**Aim of the exercise**
Give back the material that follows, identical in every line.

**Material shown**
First-principles data

| Formula | System | Functional | Remark | Result |
|---|---|---|---|---|
| ZrNi3 on 6H-SiC(0001) | - | r²SCAN | - | specific interface energy γi 0.96 J/m2 |
| Au (001) on a Si-terminated X1 oxyorthosilicate-type La2SiO5 (010) substrate | - | r2SCAN+rVV10 | - | separation between the metal and substrate slabs 2.05 Å |
| Pnma SnS(100) on F-43m BeTe(110) | - | r2SCAN+rVV10 | - | work of separation (WoS) 0.25 J/m2; shortest interatomic distance across the interface 3.68 Å; interfacial dipole -0.02 eV |
| AlAs0.6875Sb0.3125/MgSe interface on a (110) InP substrate | - | HSE06 + spin-orbit coupling | - | ΔEv (AlAs0.6875Sb0.3125 relative to MgSe) 2.016 eV; calculated band gap Eg of AlAs0.6875Sb0.3125 1.586 eV; calculated band gap Eg of MgSe 3.533 eV |
| InAs0.75P0.125Sb0.125/Al0.25Ga0.75As0.25Sb0.75 interface on a (110) GaAs0.25Sb0.75 substrate | - | HSE06 + spin-orbit coupling | - | ΔEc (Al0.25Ga0.75As0.25Sb0.75 relative to InAs0.75P0.125Sb0.125) 0.857 eV; ΔEv (InAs0.75P0.125Sb0.125 relative to Al0.25Ga0.75As0.25Sb0.75) -0.229 eV; calculated band gap Eg of InAs0.75P0.125Sb0.125 0.302 eV; calculated band gap Eg of Al0.25Ga0.75As0.25Sb0.75 0.930 eV |
| TiCu2Al on CdS(000-1) | - | r2SCAN with HSE06 band edges | this method failed its lab check | ΦBn 0.52 eV; ΦBp 1.65 eV |
| monolayer ZrS2/Fe (110) | - | r2SCAN+rVV10 | - | ideal work of separation (unrelaxed) 2.060 J/m2; sheet-to-surface distance 1.865 Å; work function Φ of the contact 4.927 eV; vacuum-level shift ΔE_vac upon sheet adsorption 0.212 eV |
| Si→Bi substitution at the Ti5Si3(10-11)/Si(001) junction interface | 0.56×10¹⁴ per cm² | r²SCAN | another sort of site lies lower; the contact is strongly strained; an idealized interface; this method failed its lab check | E(impurity at interface) − E(impurity in bulk Si) -0.69 eV; E_seg (relative to bulk Ti5Si3) -1.24 eV |
| CoAl (110) on a rock salt-type HfC (001) substrate | - | r2SCAN+rVV10 | - | interfacial cleavage energy 2.69 J/m2; adhesion work (no more than twice the surface energy of the metal) 2.69 J/m2; θc 90 degrees; separation between the metal and substrate slabs 2.15 Å |
| monoclinic Al2O3 (100)/ZnGa2O4 (100) heterojunction | - | r2SCAN+rVV10 with HSE06 band edges | - | ΔEv (Al2O3 relative to ZnGa2O4) 2.28 eV; ΔEc (Al2O3 relative to ZnGa2O4) 4.50 eV |
| N in place of Ge or Si at the interface of Si0.75Ge0.25 on Si(110) | 1.19×10¹⁴ per cm² | r²SCAN | another sort of site lies lower; the alloy is an ordered stand-in | energy of an interstitial at the interface relative to the main interface site -0.26 eV; E(Si site, 2nd Si0.75Ge0.25 atomic layer) − E(main interface site) 0.03 eV; E(Ge site, 2nd Si0.75Ge0.25 atomic layer) − E(main interface site) 0.00 eV; energy at the Ge site in bulk Si0.75Ge0.25 relative to the main interface site -0.04 eV; energy at the Si site in bulk Si0.75Ge0.25 relative to the main interface site 0.12 eV; energy change on moving from the main interface site to an interstitial site in the interior of Si0.75Ge0.25 -0.24 eV |
| RbErO2 (10-14) on top of La2SiO5 (100) | - | r2SCAN+rVV10 | - | work of separation (WoS) 1.24 J/m2; shortest interatomic distance across the interface 2.42 Å; interfacial dipole -0.70 eV |
| P63mc GaN(11-20) on Pna21 CdP2(100) | - | r2SCAN+rVV10 | - | work of separation (WoS) 0.98 J/m2; shortest interatomic distance across the interface 2.35 Å; interfacial dipole 0.50 eV |
| Fddd TiGe2(001) on P3221 SiO2(01-11) | - | r2SCAN+rVV10 with HSE06 band edges | this method failed a lab check: a barrier's change between two metals on one substrate | ΦBn 3.56 eV; ΦBp 4.31 eV |
| Al0.4375Ga0.5625N/Al0.8125Ga0.1875N on AlN(0001) | - | HSE06 + spin-orbit coupling | - | ΔEc (Al0.8125Ga0.1875N relative to Al0.4375Ga0.5625N) 0.523 eV; calculated band gap Eg of Al0.4375Ga0.5625N 4.265 eV; calculated band gap Eg of Al0.8125Ga0.1875N 5.180 eV |
| W (110) on a rhombohedral trifluoride-type AlF3 (10−10) substrate | - | r2SCAN+rVV10 | this method failed a lab check: a work of adhesion's change between two substrates | interfacial cleavage energy 0.99 J/m2; adhesion work (no more than twice the surface energy of the metal) 0.99 J/m2; θc 138 degrees |
| PdS2 on MoSTe | - | HSE06 with r2SCAN's spin-orbit shift | - | calculated band gap Eg of MoSTe 1.490 eV; calculated band gap Eg of PdS2 2.214 eV |
| hexagonal La (0001) on top of VN (100) | - | r2SCAN+rVV10 | - | work of separation (WoS) 2.23 J/m2; shortest interatomic distance across the interface 2.43 Å; Φ(La) − Φ(VN) -0.39 eV |
| F-43m CuI(110) on F-43m CdS(110) | - | r2SCAN+rVV10 with HSE06 band edges | not checked against measurements | ΔEv (CuI relative to CdS) 1.17 eV; ΔEc (CuI relative to CdS) 1.61 eV |
| MgB2/diamond (110) interface | - | r²SCAN | - | specific interface energy γi 4.06 J/m2 |
| P21/m PbTi3O7(100) on F-43m ScPdSb(110) | - | r2SCAN+rVV10 | - | work of separation (WoS) 1.32 J/m2; shortest interatomic distance across the interface 1.95 Å; interfacial dipole -0.82 eV |
| InMo on amorphous HfO2 | - | r²SCAN | a learned potential made the glass; this method failed a lab check: effective work function on HfO₂ | metal gate effective work function 4.010 eV |
| Pnma CoB(110) on Ima2 Ba2In2O5(100) | - | r2SCAN+rVV10 with HSE06 band edges | this method failed a lab check: a barrier's change between two metals on one substrate | ΦBn -0.17 eV; ΦBp 2.35 eV |
| 2D heterostructure SnSe2/WTeSe | - | r2SCAN+rVV10 with HSE06 band edges | this method failed a lab check: barrier for holes | ΔEv (WTeSe relative to SnSe2) 1.001 eV |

**Answer area**
First-principles data

| Formula | System | Functional | Remark | Result |
|---|---|---|---|---|
| ZrNi3 on 6H-SiC(0001) | - | r²SCAN | - | specific interface energy γi 0.96 J/m2 |
| Au (001) on a Si-terminated X1 oxyorthosilicate-type La2SiO5 (010) substrate | - | r2SCAN+rVV10 | - | separation between the metal and substrate slabs 2.05 Å |
| Pnma SnS(100) on F-43m BeTe(110) | - | r2SCAN+rVV10 | - | work of separation (WoS) 0.25 J/m2; shortest interatomic distance across the interface 3.68 Å; interfacial dipole -0.02 eV |
| AlAs0.6875Sb0.3125/MgSe interface on a (110) InP substrate | - | HSE06 + spin-orbit coupling | - | ΔEv (AlAs0.6875Sb0.3125 relative to MgSe) 2.016 eV; calculated band gap Eg of AlAs0.6875Sb0.3125 1.586 eV; calculated band gap Eg of MgSe 3.533 eV |
| InAs0.75P0.125Sb0.125/Al0.25Ga0.75As0.25Sb0.75 interface on a (110) GaAs0.25Sb0.75 substrate | - | HSE06 + spin-orbit coupling | - | ΔEc (Al0.25Ga0.75As0.25Sb0.75 relative to InAs0.75P0.125Sb0.125) 0.857 eV; ΔEv (InAs0.75P0.125Sb0.125 relative to Al0.25Ga0.75As0.25Sb0.75) -0.229 eV; calculated band gap Eg of InAs0.75P0.125Sb0.125 0.302 eV; calculated band gap Eg of Al0.25Ga0.75As0.25Sb0.75 0.930 eV |
| TiCu2Al on CdS(000-1) | - | r2SCAN with HSE06 band edges | this method failed its lab check | ΦBn 0.52 eV; ΦBp 1.65 eV |
| monolayer ZrS2/Fe (110) | - | r2SCAN+rVV10 | - | ideal work of separation (unrelaxed) 2.060 J/m2; sheet-to-surface distance 1.865 Å; work function Φ of the contact 4.927 eV; vacuum-level shift ΔE_vac upon sheet adsorption 0.212 eV |
| Si→Bi substitution at the Ti5Si3(10-11)/Si(001) junction interface | 0.56×10¹⁴ per cm² | r²SCAN | another sort of site lies lower; the contact is strongly strained; an idealized interface; this method failed its lab check | E(impurity at interface) − E(impurity in bulk Si) -0.69 eV; E_seg (relative to bulk Ti5Si3) -1.24 eV |
| CoAl (110) on a rock salt-type HfC (001) substrate | - | r2SCAN+rVV10 | - | interfacial cleavage energy 2.69 J/m2; adhesion work (no more than twice the surface energy of the metal) 2.69 J/m2; θc 90 degrees; separation between the metal and substrate slabs 2.15 Å |
| monoclinic Al2O3 (100)/ZnGa2O4 (100) heterojunction | - | r2SCAN+rVV10 with HSE06 band edges | - | ΔEv (Al2O3 relative to ZnGa2O4) 2.28 eV; ΔEc (Al2O3 relative to ZnGa2O4) 4.50 eV |
| N in place of Ge or Si at the interface of Si0.75Ge0.25 on Si(110) | 1.19×10¹⁴ per cm² | r²SCAN | another sort of site lies lower; the alloy is an ordered stand-in | energy of an interstitial at the interface relative to the main interface site -0.26 eV; E(Si site, 2nd Si0.75Ge0.25 atomic layer) − E(main interface site) 0.03 eV; E(Ge site, 2nd Si0.75Ge0.25 atomic layer) − E(main interface site) 0.00 eV; energy at the Ge site in bulk Si0.75Ge0.25 relative to the main interface site -0.04 eV; energy at the Si site in bulk Si0.75Ge0.25 relative to the main interface site 0.12 eV; energy change on moving from the main interface site to an interstitial site in the interior of Si0.75Ge0.25 -0.24 eV |
| RbErO2 (10-14) on top of La2SiO5 (100) | - | r2SCAN+rVV10 | - | work of separation (WoS) 1.24 J/m2; shortest interatomic distance across the interface 2.42 Å; interfacial dipole -0.70 eV |
| P63mc GaN(11-20) on Pna21 CdP2(100) | - | r2SCAN+rVV10 | - | work of separation (WoS) 0.98 J/m2; shortest interatomic distance across the interface 2.35 Å; interfacial dipole 0.50 eV |
| Fddd TiGe2(001) on P3221 SiO2(01-11) | - | r2SCAN+rVV10 with HSE06 band edges | this method failed a lab check: a barrier's change between two metals on one substrate | ΦBn 3.56 eV; ΦBp 4.31 eV |
| Al0.4375Ga0.5625N/Al0.8125Ga0.1875N on AlN(0001) | - | HSE06 + spin-orbit coupling | - | ΔEc (Al0.8125Ga0.1875N relative to Al0.4375Ga0.5625N) 0.523 eV; calculated band gap Eg of Al0.4375Ga0.5625N 4.265 eV; calculated band gap Eg of Al0.8125Ga0.1875N 5.180 eV |
| W (110) on a rhombohedral trifluoride-type AlF3 (10−10) substrate | - | r2SCAN+rVV10 | this method failed a lab check: a work of adhesion's change between two substrates | interfacial cleavage energy 0.99 J/m2; adhesion work (no more than twice the surface energy of the metal) 0.99 J/m2; θc 138 degrees |
| PdS2 on MoSTe | - | HSE06 with r2SCAN's spin-orbit shift | - | calculated band gap Eg of MoSTe 1.490 eV; calculated band gap Eg of PdS2 2.214 eV |
| hexagonal La (0001) on top of VN (100) | - | r2SCAN+rVV10 | - | work of separation (WoS) 2.23 J/m2; shortest interatomic distance across the interface 2.43 Å; Φ(La) − Φ(VN) -0.39 eV |
| F-43m CuI(110) on F-43m CdS(110) | - | r2SCAN+rVV10 with HSE06 band edges | not checked against measurements | ΔEv (CuI relative to CdS) 1.17 eV; ΔEc (CuI relative to CdS) 1.61 eV |
| MgB2/diamond (110) interface | - | r²SCAN | - | specific interface energy γi 4.06 J/m2 |
| P21/m PbTi3O7(100) on F-43m ScPdSb(110) | - | r2SCAN+rVV10 | - | work of separation (WoS) 1.32 J/m2; shortest interatomic distance across the interface 1.95 Å; interfacial dipole -0.82 eV |
| InMo on amorphous HfO2 | - | r²SCAN | a learned potential made the glass; this method failed a lab check: effective work function on HfO₂ | metal gate effective work function 4.010 eV |
| Pnma CoB(110) on Ima2 Ba2In2O5(100) | - | r2SCAN+rVV10 with HSE06 band edges | this method failed a lab check: a barrier's change between two metals on one substrate | ΦBn -0.17 eV; ΦBp 2.35 eV |
| 2D heterostructure SnSe2/WTeSe | - | r2SCAN+rVV10 with HSE06 band edges | this method failed a lab check: barrier for holes | ΔEv (WTeSe relative to SnSe2) 1.001 eV |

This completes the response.